=== Task to complete ===
Reproduce, exactly, the lines of the material below from the line containing "of ¹⁷O [MHz]" through the line containing "Simulation summary", with both end lines included and nothing else.
┌──
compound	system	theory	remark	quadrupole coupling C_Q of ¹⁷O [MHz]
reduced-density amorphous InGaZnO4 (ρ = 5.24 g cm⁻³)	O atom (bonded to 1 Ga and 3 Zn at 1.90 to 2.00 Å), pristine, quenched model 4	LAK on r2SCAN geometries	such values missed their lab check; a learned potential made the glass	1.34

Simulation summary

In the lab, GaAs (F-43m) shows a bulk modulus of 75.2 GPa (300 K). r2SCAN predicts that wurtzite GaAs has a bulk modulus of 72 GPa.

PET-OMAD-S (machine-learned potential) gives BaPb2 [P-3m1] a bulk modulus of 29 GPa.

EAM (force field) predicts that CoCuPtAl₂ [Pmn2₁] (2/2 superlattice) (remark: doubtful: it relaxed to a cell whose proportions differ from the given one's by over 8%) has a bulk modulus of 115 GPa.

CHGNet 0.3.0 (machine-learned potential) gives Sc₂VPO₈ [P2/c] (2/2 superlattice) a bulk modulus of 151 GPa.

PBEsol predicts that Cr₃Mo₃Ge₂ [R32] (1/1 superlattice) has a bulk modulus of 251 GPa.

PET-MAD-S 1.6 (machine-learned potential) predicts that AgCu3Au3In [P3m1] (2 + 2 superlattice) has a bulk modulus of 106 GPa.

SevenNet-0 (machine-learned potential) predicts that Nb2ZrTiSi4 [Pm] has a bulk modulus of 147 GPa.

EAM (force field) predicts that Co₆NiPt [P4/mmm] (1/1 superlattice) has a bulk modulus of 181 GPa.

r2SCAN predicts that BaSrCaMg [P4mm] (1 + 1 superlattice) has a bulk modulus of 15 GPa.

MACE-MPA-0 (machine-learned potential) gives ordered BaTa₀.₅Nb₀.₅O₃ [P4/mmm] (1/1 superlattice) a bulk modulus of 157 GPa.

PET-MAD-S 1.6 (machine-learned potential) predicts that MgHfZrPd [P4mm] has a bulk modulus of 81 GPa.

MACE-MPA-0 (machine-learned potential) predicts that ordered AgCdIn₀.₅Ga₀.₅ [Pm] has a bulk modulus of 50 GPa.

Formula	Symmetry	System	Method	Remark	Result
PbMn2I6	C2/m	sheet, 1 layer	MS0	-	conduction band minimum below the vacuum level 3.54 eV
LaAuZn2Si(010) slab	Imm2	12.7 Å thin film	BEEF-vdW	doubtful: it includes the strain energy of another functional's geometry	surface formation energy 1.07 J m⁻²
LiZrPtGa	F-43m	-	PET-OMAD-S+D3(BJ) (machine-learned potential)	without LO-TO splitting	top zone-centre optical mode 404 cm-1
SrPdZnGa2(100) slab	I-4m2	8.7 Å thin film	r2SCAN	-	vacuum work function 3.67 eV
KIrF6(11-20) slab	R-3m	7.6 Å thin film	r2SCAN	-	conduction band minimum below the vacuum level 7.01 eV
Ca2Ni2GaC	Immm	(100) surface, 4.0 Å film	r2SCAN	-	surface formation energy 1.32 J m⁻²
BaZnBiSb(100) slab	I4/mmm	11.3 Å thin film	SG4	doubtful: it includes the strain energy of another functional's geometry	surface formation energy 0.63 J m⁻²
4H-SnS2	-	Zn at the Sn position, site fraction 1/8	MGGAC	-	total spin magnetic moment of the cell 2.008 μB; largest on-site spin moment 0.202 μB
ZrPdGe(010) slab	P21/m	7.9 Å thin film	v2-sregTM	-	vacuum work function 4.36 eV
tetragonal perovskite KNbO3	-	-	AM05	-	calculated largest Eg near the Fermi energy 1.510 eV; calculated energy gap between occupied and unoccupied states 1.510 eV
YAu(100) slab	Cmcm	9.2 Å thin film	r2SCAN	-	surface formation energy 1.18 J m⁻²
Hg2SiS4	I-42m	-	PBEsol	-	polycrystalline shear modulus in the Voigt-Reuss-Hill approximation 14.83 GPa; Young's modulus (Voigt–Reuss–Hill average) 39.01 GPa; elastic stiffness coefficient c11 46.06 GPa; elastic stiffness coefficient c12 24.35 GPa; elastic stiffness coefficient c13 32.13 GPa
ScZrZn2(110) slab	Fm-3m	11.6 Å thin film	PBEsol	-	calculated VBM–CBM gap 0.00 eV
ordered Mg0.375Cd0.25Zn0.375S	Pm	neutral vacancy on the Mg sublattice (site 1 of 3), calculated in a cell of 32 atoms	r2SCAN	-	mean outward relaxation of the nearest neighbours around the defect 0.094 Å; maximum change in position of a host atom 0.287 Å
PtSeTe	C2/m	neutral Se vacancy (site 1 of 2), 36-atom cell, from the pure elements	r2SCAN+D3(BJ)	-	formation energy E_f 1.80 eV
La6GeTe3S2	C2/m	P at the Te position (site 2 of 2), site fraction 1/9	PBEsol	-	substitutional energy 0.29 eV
└──
┌──
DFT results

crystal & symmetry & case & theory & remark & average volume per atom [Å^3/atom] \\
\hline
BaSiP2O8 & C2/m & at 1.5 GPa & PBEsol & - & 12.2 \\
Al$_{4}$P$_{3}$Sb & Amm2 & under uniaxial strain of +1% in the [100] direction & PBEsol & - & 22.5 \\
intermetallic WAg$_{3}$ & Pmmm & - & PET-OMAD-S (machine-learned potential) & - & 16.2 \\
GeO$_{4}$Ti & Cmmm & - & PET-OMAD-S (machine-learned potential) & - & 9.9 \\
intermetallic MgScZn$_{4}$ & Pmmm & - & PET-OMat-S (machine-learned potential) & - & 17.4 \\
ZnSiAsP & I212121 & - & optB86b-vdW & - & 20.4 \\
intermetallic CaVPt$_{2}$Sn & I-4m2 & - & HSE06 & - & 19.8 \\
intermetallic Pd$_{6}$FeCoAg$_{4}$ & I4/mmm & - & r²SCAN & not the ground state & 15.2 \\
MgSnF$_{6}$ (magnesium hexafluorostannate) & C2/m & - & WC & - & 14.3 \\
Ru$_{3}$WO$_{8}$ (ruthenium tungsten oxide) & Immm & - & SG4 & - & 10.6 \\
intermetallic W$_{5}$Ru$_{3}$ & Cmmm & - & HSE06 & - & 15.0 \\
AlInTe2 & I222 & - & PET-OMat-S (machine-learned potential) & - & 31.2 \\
└──
=== Written answer ===
compound	system	theory	remark	quadrupole coupling C_Q of ¹⁷O [MHz]
reduced-density amorphous InGaZnO4 (ρ = 5.24 g cm⁻³)	O atom (bonded to 1 Ga and 3 Zn at 1.90 to 2.00 Å), pristine, quenched model 4	LAK on r2SCAN geometries	such values missed their lab check; a learned potential made the glass	1.34

Simulation summary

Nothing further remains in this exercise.